> [WORK ORDER]: After locating the line that contains "net magnetic moment" in the listing below, write out that line and every following line exactly, with no other output.

> [INPUT MATERIAL]:
Computed values

crystal  space group  system  method  remark  result  lab value
Ag  Fm-3m  -  r²SCAN  -  c44 44.35 GPa; ν_H 0.372; polycrystalline longitudinal sound velocity 3.706 km s⁻¹; v_t (polycrystal) 1.674 km s⁻¹; Debye characteristic temperature from elastic data 217.1 K  C44 46 GPa (single crystal, 300 K), Poisson's ratio 0.366 (300 K), longitudinal speed of sound 3.65 km/s (isotropic), transverse speed of sound 1.6 km/s (isotropic), Debye temperature 215 K (fcc)
Nb₂Se₅  Cmmm, orthorhombic  -  SevenNet-l3i5 (machine-learned potential)  without LO-TO splitting  highest phonon wavenumber at q = 0 (without LO–TO splitting) 231 cm-1  -
Cd₂Zn  I4/mmm, tetragonal  -  PBE  -  frequency of the lowest Γ-point optical mode (negative values denote imaginary frequencies) 60.42 cm-1  -
SnGeSi₄  P3m1, trigonal  -  PET-MAD-S 1.6 (machine-learned potential)  -  frequency of the lowest Γ-point optical mode (negative values denote imaginary frequencies) 59.73 cm-1  -
Cs₄BiTaBr₁₂  P3̄m1, trigonal  -  PBE  -  theoretical density 4.069 g/cm3; mean nearest-neighbour distance 2.922 angstrom; a 8.044 angstrom; cell parameter along the c axis 13.70 angstrom; mean distance between the Br site and its first-shell neighbors 2.712 angstrom  -
Pb₂SnNb₃O₉  P3̄m1, trigonal  +0.8% equibiaxial strain in (0001)  PBEsol  -  DOS within ~0.4 eV of E_F 0.350 states/eV per atom; strain energy per atom 0.227 meV per atom; ⟨σ_∥⟩ (tension positive) 0.722 GPa  -
FeNiB₂  P2₁/m, monoclinic  uniaxial strain ε = +1.6% along [001]  PBEsol  -  DOS within ~0.2 eV of E_F 0.465 states/eV per atom; strain energy per atom 1.253 meV per atom; uniaxial stress (+ tensile, − compressive) 2.434 GPa  -
SnSSe  P6₃mc, hexagonal  at the lattice parameters of ReSSe  PBE+D3(BJ)  -  DOS within ~0.2 eV of E_F 0.652 states/eV per atom  -
YLuSi₂O₇  C2, monoclinic  uniaxial strain ε = +1.6% along [001]  r²SCAN  -  harmonic mean of the directional hole effective masses 2.774 m₀; strain energy per atom 1.215 meV per atom; uniaxial stress (+ tensile, − compressive) 2.122 GPa  -
Al3As2Sb  I-4m2  -2% biaxial strain in the (001) plane  LDA  -  calculated minimum vertical band gap 1.314 eV  -
SrPbZr₂O₆  P4/mmm, tetragonal  -  r²SCAN  doubtful  harmonic mean of the directional hole effective masses 1.510 m₀  -
ordered In₀.₅Ga₀.₅Se  P6̄m2, hexagonal  at the lattice parameters of InGaS₂  PBE+D3(BJ)  -  harmonic mean of the directional hole effective masses 0.295 m₀  -
TaNbC2  P4/mmm  -  SevenNet-0 (machine-learned potential)  -  formation energy -0.59 eV per atom  -
RePt₃S₆Se₂  P2/m, monoclinic  -  PBE  -  net magnetic moment μ 0.12 μ_B/atom  -
SnGeO4  Cmmm  -1.2% uniaxial strain along [010]  PET-OMat-S (machine-learned potential)  -  cell volume per atom 11.1 Å³ per atom  -
TiNbAl6  C2/m  -  MACE-MPA-0 (machine-learned potential)  -  formation energy -0.42 eV per atom  -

> [RESULT OF THE TASK]:
RePt₃S₆Se₂  P2/m, monoclinic  -  PBE  -  net magnetic moment μ 0.12 μ_B/atom  -
SnGeO4  Cmmm  -1.2% uniaxial strain along [010]  PET-OMat-S (machine-learned potential)  -  cell volume per atom 11.1 Å³ per atom  -
TiNbAl6  C2/m  -  MACE-MPA-0 (machine-learned potential)  -  formation energy -0.42 eV per atom  -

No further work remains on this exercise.